Exercise: From the records below, transcribe exactly the lines that begin at the line with "work of separation per unit area: 0.2 J m⁻²" and end at the line with "Fm-3m KF(100) on", both included.

Stored data entries:

● ● ● ● ● ● ●

Estimated by a model fitted to DFT

Calculations on La at a Hf site beside C at a Hf site in Hf0.5Zr0.5O2 in hafnia's polar orthorhombic form, with Hf and Zr in alternate (001) planes with ML-predicted HSE06 (remark: shallow levels aren't counted) yield a thermodynamic 0/-1 level above the valence band of 1.18 eV.
Calculations on a complex of Se substituting for O and a Be_i interstitial in baddeleyite (ZrO2) with ML-estimated HSE06 (remark: shallow levels aren't counted) yield a transition level above valence band (+4/+2) of 1.33 eV.
Calculations on the nearest-neighbour configuration of Nb at a site normally held by Hf and Zr occupying one Hf site in monoclinic HfO2 with ML-predicted HSE06 yield a binding energy (positive if they attract) (between neutral defects) of 0 eV.
Calculations on a complex of substitutional P on the C sublattice and the Si vacancy in 4H-SiC with estimated HSE06 (remark: shallow levels aren't counted) yield a CBM-referenced depth of ε(0/-1) of 1.4 eV.
Calculations on the 1NN complex of Si on the As sublattice with W on the Ga sublattice in zinc-blende GaAs (F-43m) with surrogate HSE06 yield a binding energy (positive if they attract) (Fermi level at mid-gap) of 0.66 eV.
Calculations on a single Ag atom replacing Si next to the C_i defect in silicon with surrogate HSE06 yield a binding energy of the complex formed via Ag_Si(0) + C_i(+1) → Ag_Si–C_i(+1) of 1.38 eV.
With surrogate HSE06, we obtain for a Se_N substitution paired with a missing Si atom in β-Si3N4 (remark: shallow levels aren't counted) a E(+1/0) − E_VBM of 0.61 eV.
Calculations on the Cd_Al-V_Al pair [-3] in α-Al2O3 with ML-r2SCAN yield a migration barrier of 2.46 eV.
Calculations on interstitial Li beside an extra, interstitial Ga atom in β-Ga2O3 with estimated HSE06 (remark: shallow levels aren't counted) yield a +4/+2 thermodynamic level below the CBM of 0.97 eV.
With ML-predicted HSE06, we obtain for Hf on Ga's site next to Sc on Ga's site in wurtzite GaN a reaction energy gain for Hf_Ga(+1) + Sc_Ga(0) → Hf_Ga–Sc_Ga(+1) of 0.1 eV.
With ML-predicted HSE06, we obtain for Nb on Al's site next to a vacancy of N in wurtzite AlN a binding energy (positive if they attract) (between neutral defects) of 2.6 eV.
With estimated r2SCAN, we obtain for interstitial Cr [+2] in Ge (diamond-cubic) a kinetic barrier to long-range diffusion of 0.52 eV.
With ML-HSE06, we obtain for Ag on the C sublattice immediately neighbouring the Fe-on-C substitution in C (Fd-3m) a binding energy when E_F lies at the valence band's top of 4.12 eV.
Calculations on S on O's site next to Sb on Zn's site in wurtzite ZnO with ML-predicted HSE06 yield a binding energy (positive if they attract) (S_O(0) + Sb_Zn(+2) → S_O–Sb_Zn(+2)) of 0.01 eV.
With estimated HSE06, we obtain for the Al_B-Sb_B pair in bulk hexagonal BN an energy gain upon Al_B(0) + Sb_B(-1) → Al_B–Sb_B(-1) of 0.75 eV.
With ML-predicted HSE06, we obtain for substitutional Y on the Zn sublattice diffusing with a Zn vacancy with charge -1 in ZnS (zinc-blende) a kinetic barrier to long-range diffusion of 1.6 eV.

These calculated values have been blurred a little, so none is exact

Calculations on B on Ge's site next to B on Ge's site in diamond-cubic Ge (Fd-3m) with approximate HSE yield a complex binding energy for Fermi energy at mid-gap (positive means attraction) of -0.84 eV. Calculations on V_O–N_O in rhombohedral LAO (#167) with approximate HSE yield a (3+/2+) thermodynamic transition level above the valence band edge of 1.18 eV. With approximate HSE, we obtain for the point defect V_Hf in monoclinic hafnia (#14) (remark: v_Hf(+1) can rearrange into a lower defect; the host may rearrange around v_Hf(+1); a lower state of v_Hf(+1) may be missing; the host may rearrange around v_Hf(0)) a (+/0) thermodynamic transition level above the valence band edge of 1.11 eV. With approximate HSE, we obtain for H_i–Cl_S in 2H-molybdenum disulphide a complex binding energy for Fermi energy at the conduction band edge (positive means attraction) of 0.46 eV.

Estimates for ideal, clean interfaces

cubic InAs (100)/cubic NaCl (100) junction
functional: ML-predicted r²SCAN+rVV10
work of separation per unit area: 0.2 J m⁻²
Estimated by a model fitted to DFT

platinum(100)/TlErS2(0001) was studied in ML-predicted r2SCAN+rVV10 (remark: this method failed a lab check: work of separation), where its work of separation (WoS) equals 1.18 J m⁻².

Fm-3m HfC(100) on F-43m InP(100) was studied in ML-predicted r2SCAN+rVV10 (remark: this method failed a lab check: work of separation), where its work of separation (WoS) equals 1.86 J m⁻².

tantalum trisulfide (10-2)/nickel(100) was studied in ML-predicted r2SCAN+rVV10, where its work of separation (WoS) equals 2.13 J m⁻².

VNi3(001)/silica(001) (I-42d) was studied in ML-predicted r2SCAN+rVV10 (remark: this method failed a lab check: work of separation), where its work of separation (WoS) equals 3.29 J m⁻².

ruthenium dioxide (100)/platinum(100) was studied in ML-predicted r2SCAN+rVV10, where its work of separation (WoS) equals 2.1 J m⁻².

Within ML-predicted r2SCAN+rVV10, molybdenum phosphide (10-10)/LiC(011) (remark: this method failed a lab check: work of separation) is found to have a work of separation (WoS) of 0.78 J m⁻².

tin(110)/Ti2GaC(0001) was studied in ML-predicted r2SCAN+rVV10, where its work of separation (WoS) equals 3.36 J m⁻².

Within ML-predicted r2SCAN+rVV10, R-3c AlF3(11-20) on P-3m1 Ba3MgNb2O9(11-20) is found to have a work of separation (WoS) of 1.95 J m⁻².

Within ML-predicted r2SCAN+rVV10, copper(111)/niobium monoboride (111) is found to have a work of separation (WoS) of 3.7 J m⁻².

Fm-3m KF(100) on Fd-3m C(110) was studied in ML-predicted r2SCAN+rVV10, where its work of separation (WoS) equals 0.31 J m⁻².

ruthenium dioxide (101)/Nb3B2(111) was studied in ML-predicted r2SCAN+rVV10, where its work of separation (WoS) equals 4.57 J m⁻².

dititanium carbide (110)/Ca2AsI(10-14) was studied in ML-predicted r2SCAN+rVV10 (remark: this method failed a lab check: work of separation), where its work of separation (WoS) equals 1.4 J m⁻².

Surrogate-model predictions

When substitutional Sc on the Hf sublattice next to Ta replacing a Hf atom in monoclinic HfO2 is calculated with ML-estimated HSE06, the complex binding energy, Sc_Hf(-1) + Ta_Hf(0) → Sc_Hf–Ta_Hf(-1) is 0.06 eV. We ran surrogate HSE06 on a nearest-neighbor pair of an extra, interstitial K atom and substitutional Hf on the Al sublattice in sapphire (Al2O3) and found that its binding energy (positive if they attract) (Hf_Al(-1) + K_i(-1) → Hf_Al–K_i(-2)) is 1.63 eV.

Machine-learning estimates, not calculations

Compound	Symmetry	Case	Theory	Result
HfZrO4	Pc	Fe_Zr-V_Zr pair, an ordered alloy	estimated HSE06	binding energy (positive if they attract) (Fe_Zr(-1) + v_Zr(-2) → Fe_Zr–v_Zr(-3)) 0.1 eV
Si-I	-	Se substituting for Si paired with a Cr atom at an interstitial site	ML-estimated HSE06	binding energy (positive if they attract) (Fermi level at the valence band's top) -0.34 eV
alpha-Al2O3	-	complex of a missing Al atom and an O_i interstitial	estimated HSE06	defect-pair binding energy for v_Al(0) + O_i(0) → v_Al–O_i(0) 2.57 eV
wurtzite AlN	-	nearest-neighbor pair of zinc on the aluminum site and a carbon atom occupying a nitrogen site	ML-estimated HSE06	charge-conserving binding energy for C_N(0) + Zn_Al(-1) → C_N–Zn_Al(-1) 0.51 eV
monoclinic HfO2	-	Re_Hf-Zr_Hf pair	ML-predicted HSE06	fixed-charge binding energy for Re_Hf(+2) + Zr_Hf(0) → Re_Hf–Zr_Hf(+2) 0 eV
4H-SiC	-	S-on-C substitution directly beside one S atom in place of a host C atom	surrogate HSE06	fixed-charge binding energy for S_C(+2) + S_C(+2) → S_C–S_C(+4) -1.84 eV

Surrogate-model predictions

Crystal; Symmetry; Case; Theory; Result
polar orthorhombic HfO2; -; +1 state of interstitial Pd; ML-estimated r2SCAN; migration energy 1.69 eV
ZnO; P63mc; diffusing Ni interstitials with charge +1, wurtzite; surrogate r2SCAN; energy barrier for diffusion (excluding formation) 0.48 eV
ZnS; F-43m; Ta migration by the vacancy mechanism, zinc-blende, on Zn's site, paired with a vacancy of Zn, charge +1; ML-HSE06; migration energy 1.81 eV
bixbyite Sc2O3; -; interstitial Pt with charge 0; estimated r2SCAN; migration barrier 1.5 eV
GaP; -; vacancy-mediated Mn_Ga (V_Ga partner), q = +1, zinc-blende; surrogate r2SCAN; rate-limiting migration barrier 2.32 eV
garnet Y3Al5O12; -; Ge atom at an interstitial site with charge +2; ML-predicted r2SCAN; long-range migration barrier 0.99 eV
YF3; Pnma; +2 state of mobile interstitial Fe, orthorhombic; ML-r2SCAN; long-range migration barrier 1.61 eV
α-Al2O3; -; mobile interstitial W with charge +6; surrogate r2SCAN; activation energy for migration 4.24 eV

This document contains no calculations or measurements, only machine-learned estimates of what each named method would give. Some random noise has been added.

We consider the Be_Ge-Hf_i associate in zinc-blende SiGe (ordered arrangement of the alloy atoms), for which the ML-HSE06 pair binding energy (isolated defects minus complex) for neutral pair from neutral constituents is 2.2 eV.
The impurity-modified work of separation for Rh(111)/TiO2(101) (rutile structure) with 0.20 ML of Cl between film and substrate (remark: not checked against measurements), according to ML-r2SCAN, is 0.1 J m⁻².
For the RuAl(110)/MgAl2O4(001) (spinel structure) stack with C at a dose of 1.2e15 cm^-2 between the layers (remark: not checked against measurements), the ML-r2SCAN relaxed separation work is about 0.0 J m⁻².
According to ML-HSE06, the neutral-interstitial binding energy for a complex of one vacancy and four Al on adjoining lattice sites in Si with the Cu interstitial attached equals 2.2 eV.
Our ML-HSE06 estimate of the E<sub>bind</sub> for neutral defects (energy released on pairing) for the Ru<sub>Ge</sub>–V<sub>Si</sub> pair in zincblende Si<sub>0.5</sub>Ge<sub>0.5</sub> (alloy with ordered site occupancy) is 1.8 eV.
The binding energy (positive if they attract) (between neutral defects) for the vacancy–Ta complex (V_Si–Ta_Si) in 3C-SiC, according to ML-HSE06, is 1.9 eV.
The ML-HSE06 functional places the binding energy of the complex for neutral pair from neutral constituents (energy released on pairing) for a Cd substitutional on Si adjacent to Au in an interstitial position (Cd_Si–Au_i) in zincblende SiGe (compositionally ordered alloy) at about 1.38 eV.
The best-site segregation energy (interface minus semiconductor interior) for Ta at an interstitial site at the SiGe(001) face beneath a layer of Hf0.9Si0.1O1.45N0.36 (remark: an idealized interface; a learned potential made the glass), according to ML-r2SCAN, is -3.8 eV.

Rough figures, taken from calculations and perturbed at random

[approximate HSE06] baddeleyite-type hafnium oxide, Mg_Hf-In_Hf complex: complex binding energy (> 0 is attractive) for In_Hf⁻ + Mg_Hf⁰ → (In_Hf–Mg_Hf)⁻ = 0.62 eV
Surrogate-model predictions

3C-SiC, tungsten interstitial migration, q=+2 | ML-DFT (r2SCAN) | migration barrier 2.06 eV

Machine-learning estimates, not calculations

formula & functional & remark & W$_{sep}$ [J/m^2] \\
\hline
Pm-3m FeNi3(100) on I4/mcm Ba3SiO5(001) & ML-predicted r2SCAN+rVV10 & this method failed a lab check: work of separation & 1.17 \\
cubic Ag$_2$O(100) on a cubic RuSi(100) substrate & ML-predicted r2SCAN+rVV10 & - & 3.31 \\
cubic NiMnSb(100) on a D022 NbGa$_3$(001) substrate & ML-predicted r2SCAN+rVV10 & - & 2.9 \\
hexagonal NbN(10-11) on a hexagonal MnTe(10-12) substrate & ML-predicted r2SCAN+rVV10 & this method failed a lab check: work of separation & 1.97 \\
Pnnm Pd2B(010) on P6/mmm YCo5(11-21) & ML-predicted r2SCAN+rVV10 & - & 3.74 \\
tetragonal FePd(101) on a trigonal SrSb$_2$O$_6$(11-20) substrate & ML-predicted r2SCAN+rVV10 & this method failed a lab check: work of separation & 2.2 \\
cubic BP(100) on a half-Heusler ThNiSn(110) substrate & ML-predicted r2SCAN+rVV10 & - & 2.79 \\
hexagonal Ti$_2$AlC(0001) on a hexagonal Co(10-10) substrate & ML-predicted r2SCAN+rVV10 & - & 4.73 \\
Pm-3m CoGa(111) on Fd-3m Si(111) & ML-predicted r2SCAN+rVV10 & this method failed a lab check: work of separation & 4.56 \\
hexagonal TaSi$_2$(10-10) on a hexagonal PdTe(10-10) substrate & ML-predicted r2SCAN+rVV10 & - & 2.1 \\
hexagonal Nb$_3$Te$_4$(10-10) on a monoclinic Pd$_7$Se$_2$(001) substrate & ML-predicted r2SCAN+rVV10 & - & 1.9 \\
orthorhombic IrGe(001) on a D03 Fe$_3$Al(100) substrate & ML-predicted r2SCAN+rVV10 & - & 3.74 \\
orthorhombic BaPd(010) on a tetragonal BaTiO$_3$(100) substrate & ML-predicted r2SCAN+rVV10 & this method failed a lab check: work of separation & 1.23 \\
chalcopyrite MgGeP$_2$(110) on an α-SeO$_2$(100) substrate & ML-predicted r2SCAN+rVV10 & - & 0.58 \\
delafossite PtCoO$_2$(0001) on a cubic Sc$_3$InN(110) substrate & ML-predicted r2SCAN+rVV10 & - & 4.99 \\
rhombohedral Sr$_3$P$_2$O$_8$(01-12) on an orthorhombic YAlO$_3$(001) substrate & ML-predicted r2SCAN+rVV10 & - & 1.78 \\
trigonal Ni$_2$In$_3$(10-10) on a hexagonal BeO(10-10) substrate & ML-predicted r2SCAN+rVV10 & this method failed a lab check: work of separation & 1.08 \\
hexagonal BaAg$_5$(0001) on an orthorhombic Fe$_3$C(010) substrate & ML-predicted r2SCAN+rVV10 & - & 2.49 \\
cubic Laves phase PrPt$_2$(111) on a bcc Nb(111) substrate & ML-predicted r2SCAN+rVV10 & - & 3.64 \\
fluorite-type NiSi$_2$(110) on a cubic SrMg(110) substrate & ML-predicted r2SCAN+rVV10 & - & 1.91 \\
CsCl-type ThTe(111) on a half-Heusler YPtSb(100) substrate & ML-predicted r2SCAN+rVV10 & this method failed a lab check: work of separation & 2.11 \\
tetragonal Ta$_2$Si(112) on an orthorhombic IrSi(101) substrate & ML-predicted r2SCAN+rVV10 & - & 4.14 \\
P4/mbm V3B2(100) on F-43m TbNiSb(110) & ML-predicted r2SCAN+rVV10 & this method failed a lab check: work of separation & 3.16 \\
Pt$_3$Sn(111)–TiO$_2$(100) (rutile type) interface & ML-predicted r2SCAN+rVV10 & this method failed a lab check: a work of adhesion's change between two substrates & 0.55 \\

All results below come from a machine-learned surrogate that estimates what the named method would give; none is a calculation or measurement. Some random noise has been added.

Modelling a single Ni interstitial at the Si(110) face beneath a layer of ZrSi (remark: an idealized interface) with estimated r2SCAN, one finds that the interfacial segregation energy is about -2.04 eV.
Property: segregation energy (energy change on moving the dopant from inside the semiconductor to its most stable interface site); system: interstitial Sc where RhGe meets Si(001) (remark: an idealized interface); estimated r2SCAN value: -2.61 eV.
What does estimated r2SCAN give for the solute segregation energy (energy with the dopant at its preferred interface site less that with it in the semiconductor) of a substitutional N atom at the interface between TiAl (L10) and Si(110) (remark: an idealized interface)? -3.2 eV.
Modelling the Mo_i defect at the Hf₅Ge₃ (Mn5Si3 type)/Si(111) interface (remark: an idealized interface) with estimated r2SCAN, one finds that the dopant segregation energy (positive if the dopant prefers the semiconductor interior to every interface site) is about -2.7 eV.
Property: best-site segregation energy; system: the ZrVSi/Si(001) interface with interstitial H (remark: an idealized interface); estimated r2SCAN value: -1.4 eV.
The estimated r2SCAN number for the segregation energy (energy change on moving the dopant from inside the semiconductor to its most stable interface site) of Al substituting for Si at the boundary between Si(110) and a film of Rh₂Si (remark: an idealized interface) is -1.73 eV.
For the dopant segregation energy (positive if the dopant prefers the semiconductor interior to every interface site) for one Pd atom in an interstitial position placed at the Yb-on-Si(111) interface (remark: an idealized interface), the estimated r2SCAN value is -2.62 eV.
System: an interface between TiCu₂Al (relaxed from COD 1541231) and SiGe(110) containing the In-on-Si substitution (remark: an idealized interface); functional: estimated r2SCAN; dopant segregation energy (positive if the dopant prefers the semiconductor interior to every interface site): -1.43 eV.
Entry for a substitutional Zn atom at the boundary between SiGe(001) and a film of ErSi (remark: an idealized interface): estimated r2SCAN segregation energy (negative when the best interface site is more stable than a site inside the semiconductor) = about -1.71 eV.
If you need the best-site segregation energy for interstitial Sc at the plane of contact between Ir (fcc) and Si(110) (remark: an idealized interface), estimated r2SCAN gives -3.98 eV.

● ● ● ● ● ● ●

Result below:
work of separation per unit area: 0.2 J m⁻²
Estimated by a model fitted to DFT

platinum(100)/TlErS2(0001) was studied in ML-predicted r2SCAN+rVV10 (remark: this method failed a lab check: work of separation), where its work of separation (WoS) equals 1.18 J m⁻².

Fm-3m HfC(100) on F-43m InP(100) was studied in ML-predicted r2SCAN+rVV10 (remark: this method failed a lab check: work of separation), where its work of separation (WoS) equals 1.86 J m⁻².

tantalum trisulfide (10-2)/nickel(100) was studied in ML-predicted r2SCAN+rVV10, where its work of separation (WoS) equals 2.13 J m⁻².

VNi3(001)/silica(001) (I-42d) was studied in ML-predicted r2SCAN+rVV10 (remark: this method failed a lab check: work of separation), where its work of separation (WoS) equals 3.29 J m⁻².

ruthenium dioxide (100)/platinum(100) was studied in ML-predicted r2SCAN+rVV10, where its work of separation (WoS) equals 2.1 J m⁻².

Within ML-predicted r2SCAN+rVV10, molybdenum phosphide (10-10)/LiC(011) (remark: this method failed a lab check: work of separation) is found to have a work of separation (WoS) of 0.78 J m⁻².

tin(110)/Ti2GaC(0001) was studied in ML-predicted r2SCAN+rVV10, where its work of separation (WoS) equals 3.36 J m⁻².

Within ML-predicted r2SCAN+rVV10, R-3c AlF3(11-20) on P-3m1 Ba3MgNb2O9(11-20) is found to have a work of separation (WoS) of 1.95 J m⁻².

Within ML-predicted r2SCAN+rVV10, copper(111)/niobium monoboride (111) is found to have a work of separation (WoS) of 3.7 J m⁻².

Fm-3m KF(100) on Fd-3m C(110) was studied in ML-predicted r2SCAN+rVV10, where its work of separation (WoS) equals 0.31 J m⁻².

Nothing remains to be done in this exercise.